> TASK TO CARRY OUT:
For every line that contains the string "slab", pull that line out of the material below.

> RECORDS FOR THIS EXERCISE:

<<<<

First-principles data

amorphous Al2O3 with 7.2 OH per nm², reaction O-H* + SiH3Me → O-SiH2Me* + H2 (SiH3Me = methylsilane), 1.11 nm² cell / rev-vdW-DF2//r2SCAN+rVV10 (remark: r2SCAN+rVV10 missed its lab check on barriers; a higher saddle may lie on the way; includes a surface proton's move; one patch of a glass that a learned potential made; other bonds change too; the slab has a lower form) / ΔE‡ (from the adsorbed state): 0.79 eV
Si(110) at 1 ML H coverage (one H on every top-layer Si), reaction GeH4 → GeH3* + H* (opening one of the surface's Si-Si bonds), 1.25 nm² cell / r2SCAN+rVV10 (remark: this method missed its lab check on barriers) / ΔE‡ (from the adsorbed state): 2.51 eV / ΔE_TS (vs. separated reactants): 2.36 eV
amorphous Si2N2O with 1.7 NH2, 3.4 OH and 3.4 NH per nm², etch step (*NH)2(*O)Si(OH) + HF(g) + H2O(g) → (*NH)(*O)SiF(OH) + *NH2 + H2O(g) (HF breaking the Si-N back bond, with H2O as the proton's relay), at the Si that starts bonded to O at 1.62, O at 1.66, N at 1.70 and N at 1.73 Å, whose 1.73 Å bond breaks, 1.18 nm² cell / r2SCAN+rVV10 (remark: this method missed its lab check on barriers; its edge-sharing tetrahedra may be unusually reactive; one patch of a glass that a learned potential made; one site of one small amorphous model; the surface is metastable, as it has a lower form) / intrinsic activation barrier (referenced to the adsorbed reactants): 1.04 eV / transition state energy E_TS referenced to the free reactants: -0.41 eV / activation energy of the reverse reaction starting from the adsorbed products: 1.52 eV
Si0.5Ge0.5(100) 2×1 with a single H bonded to each dimer atom, etch step (*Ge)2(*SiH)GeH + HCl(g) → (*Ge)2GeHCl + *SiH2 (HCl breaking the Ge-Si dimer bond), 1.22 nm² cell / HSE06-D3(BJ)//r2SCAN+rVV10 (remark: r2SCAN+rVV10 missed its lab check on barriers; one random arrangement of the alloy) / ΔE‡ relative to the adsorbed state: 1.41 eV / apparent activation barrier relative to the separated reactants: 1.23 eV / backward reaction barrier: 1.95 eV / max_(i<j) (E_j − E_i) along the reaction path: 1.41 eV
otherwise hydrogen-terminated 4H-SiC(0001) surface with steps one bilayer high, reaction PH3(g) → PH2* + H* (dissociative adsorption) at two neighbouring atoms of a step's edge (bare C and bare C), 2.62 nm² cell / RPBE//r2SCAN+rVV10 (remark: r2SCAN+rVV10 missed its lab check on barriers; a spin crossing wasn't calculated) / transition-state energy relative to the adsorbed state: 0.08 eV / relative energy of the transition state (zero = separated reactants): -0.71 eV / backward reaction barrier: 2.05 eV
hydroxylated ZnO (wurtzite) (0001), 5.6 bridging OH/nm^2, reaction O-ZnEt* → O-ZnH* + CH2=CH2 (β-hydride elimination; following O-H* + ZnEt2 → O-ZnEt* + C2H6; the grafted Zn is bonded to one O and one OH of the surface), 1.08 nm² cell / RPBE//r2SCAN+rVV10 (remark: not checked against measurements; the polar slab has an unscreened field) / energy barrier: 1.77 eV / reverse reaction barrier relative to the adsorbed product state: 0.72 eV
hydroxylated monoclinic ZrO2(001), with 7.5 bridging OH per nm², reaction O-H* + AlEt3 → O-AlEt2* + C2H6 (first ligand exchange), 1.07 nm² cell / r2SCAN+rVV10 (remark: this method missed its lab check on barriers) / transition-state energy relative to the adsorbed state: 0.29 eV / relative energy of the transition state (zero = separated reactants): -1.63 eV / reverse reaction barrier relative to the adsorbed product state: 1.20 eV / overall reaction barrier, maximum energy rise from any state to a subsequent state, including product desorption: 0.34 eV
HfO2 in the amorphous state, reaction Hf-O + CH3OH → Hf-OCH3 + H-O of one molecule with one Hf-O bond, at one 2.2 Å bond picked as typical, with the attacked Hf bonded to 8 O, and the leaving O to 3 Hf at angles of 103° and 144° to the bond / rev-vdW-DF2 on r2SCAN+rVV10 geometries (remark: barely checked against measurements; a learned potential made the glass; other bonds change too; probably about 0.2 eV too low, to judge by coupled cluster on molecules; the search is unsure in glasses with a metal; includes the molecule's move from another atom, where it may react more easily; the attacked bond doesn't fully break) / E_act with respect to the molecule's most favorable state next to the bond: 1.96 eV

>>>>

> SOLUTION FOR THIS TASK:
amorphous Al2O3 with 7.2 OH per nm², reaction O-H* + SiH3Me → O-SiH2Me* + H2 (SiH3Me = methylsilane), 1.11 nm² cell / rev-vdW-DF2//r2SCAN+rVV10 (remark: r2SCAN+rVV10 missed its lab check on barriers; a higher saddle may lie on the way; includes a surface proton's move; one patch of a glass that a learned potential made; other bonds change too; the slab has a lower form) / ΔE‡ (from the adsorbed state): 0.79 eV
hydroxylated ZnO (wurtzite) (0001), 5.6 bridging OH/nm^2, reaction O-ZnEt* → O-ZnH* + CH2=CH2 (β-hydride elimination; following O-H* + ZnEt2 → O-ZnEt* + C2H6; the grafted Zn is bonded to one O and one OH of the surface), 1.08 nm² cell / RPBE//r2SCAN+rVV10 (remark: not checked against measurements; the polar slab has an unscreened field) / energy barrier: 1.77 eV / reverse reaction barrier relative to the adsorbed product state: 0.72 eV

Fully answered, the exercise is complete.